Reproduce, from the lines below, exactly the stretch that begins at the line containing "SrPdCuZn in R3m, no." and ends at the line containing "TaW₃Mo₄ in Pmmm, no.", both included.

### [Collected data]
########
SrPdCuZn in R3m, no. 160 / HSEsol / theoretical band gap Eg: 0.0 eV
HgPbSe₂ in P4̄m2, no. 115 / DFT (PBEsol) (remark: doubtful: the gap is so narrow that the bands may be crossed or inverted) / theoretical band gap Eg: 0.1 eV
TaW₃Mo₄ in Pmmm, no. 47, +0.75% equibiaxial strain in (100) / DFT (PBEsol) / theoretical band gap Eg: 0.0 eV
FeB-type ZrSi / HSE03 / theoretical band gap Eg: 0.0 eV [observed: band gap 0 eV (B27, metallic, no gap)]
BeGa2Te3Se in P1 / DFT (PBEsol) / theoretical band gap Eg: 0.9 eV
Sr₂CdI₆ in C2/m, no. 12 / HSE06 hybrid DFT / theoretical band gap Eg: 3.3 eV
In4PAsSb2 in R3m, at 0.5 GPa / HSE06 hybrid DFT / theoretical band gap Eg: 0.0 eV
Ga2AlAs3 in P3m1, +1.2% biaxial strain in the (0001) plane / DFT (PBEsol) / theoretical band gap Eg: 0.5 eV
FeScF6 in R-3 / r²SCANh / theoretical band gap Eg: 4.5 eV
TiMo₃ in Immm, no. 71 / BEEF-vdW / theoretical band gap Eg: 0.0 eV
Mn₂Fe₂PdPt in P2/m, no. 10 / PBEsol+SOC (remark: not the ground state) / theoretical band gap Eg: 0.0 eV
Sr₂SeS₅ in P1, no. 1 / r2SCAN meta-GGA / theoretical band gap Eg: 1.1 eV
########
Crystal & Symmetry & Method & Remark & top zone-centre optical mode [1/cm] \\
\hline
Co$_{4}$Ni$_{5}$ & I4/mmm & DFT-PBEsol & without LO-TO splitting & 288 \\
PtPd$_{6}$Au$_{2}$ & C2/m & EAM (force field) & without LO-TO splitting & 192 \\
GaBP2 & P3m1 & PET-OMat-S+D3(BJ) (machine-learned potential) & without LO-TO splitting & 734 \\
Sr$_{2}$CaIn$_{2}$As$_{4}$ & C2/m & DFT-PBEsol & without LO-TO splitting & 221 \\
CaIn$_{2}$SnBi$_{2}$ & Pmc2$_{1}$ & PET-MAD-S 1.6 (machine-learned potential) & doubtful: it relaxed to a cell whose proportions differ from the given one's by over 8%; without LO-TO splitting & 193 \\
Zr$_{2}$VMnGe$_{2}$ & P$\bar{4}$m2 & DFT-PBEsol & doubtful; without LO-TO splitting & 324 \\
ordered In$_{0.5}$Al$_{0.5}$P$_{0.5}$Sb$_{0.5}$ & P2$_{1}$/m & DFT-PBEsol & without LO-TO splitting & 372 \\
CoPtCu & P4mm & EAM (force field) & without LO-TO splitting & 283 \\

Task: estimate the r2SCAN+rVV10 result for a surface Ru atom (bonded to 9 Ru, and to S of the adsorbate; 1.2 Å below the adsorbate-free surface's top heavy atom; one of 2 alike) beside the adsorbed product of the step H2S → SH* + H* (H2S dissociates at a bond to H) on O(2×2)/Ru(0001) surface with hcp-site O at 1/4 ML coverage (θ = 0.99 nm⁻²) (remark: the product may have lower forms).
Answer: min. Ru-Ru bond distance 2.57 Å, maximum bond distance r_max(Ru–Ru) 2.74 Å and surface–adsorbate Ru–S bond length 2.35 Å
########
### [Written response]
SrPdCuZn in R3m, no. 160 / HSEsol / theoretical band gap Eg: 0.0 eV
HgPbSe₂ in P4̄m2, no. 115 / DFT (PBEsol) (remark: doubtful: the gap is so narrow that the bands may be crossed or inverted) / theoretical band gap Eg: 0.1 eV
TaW₃Mo₄ in Pmmm, no. 47, +0.75% equibiaxial strain in (100) / DFT (PBEsol) / theoretical band gap Eg: 0.0 eV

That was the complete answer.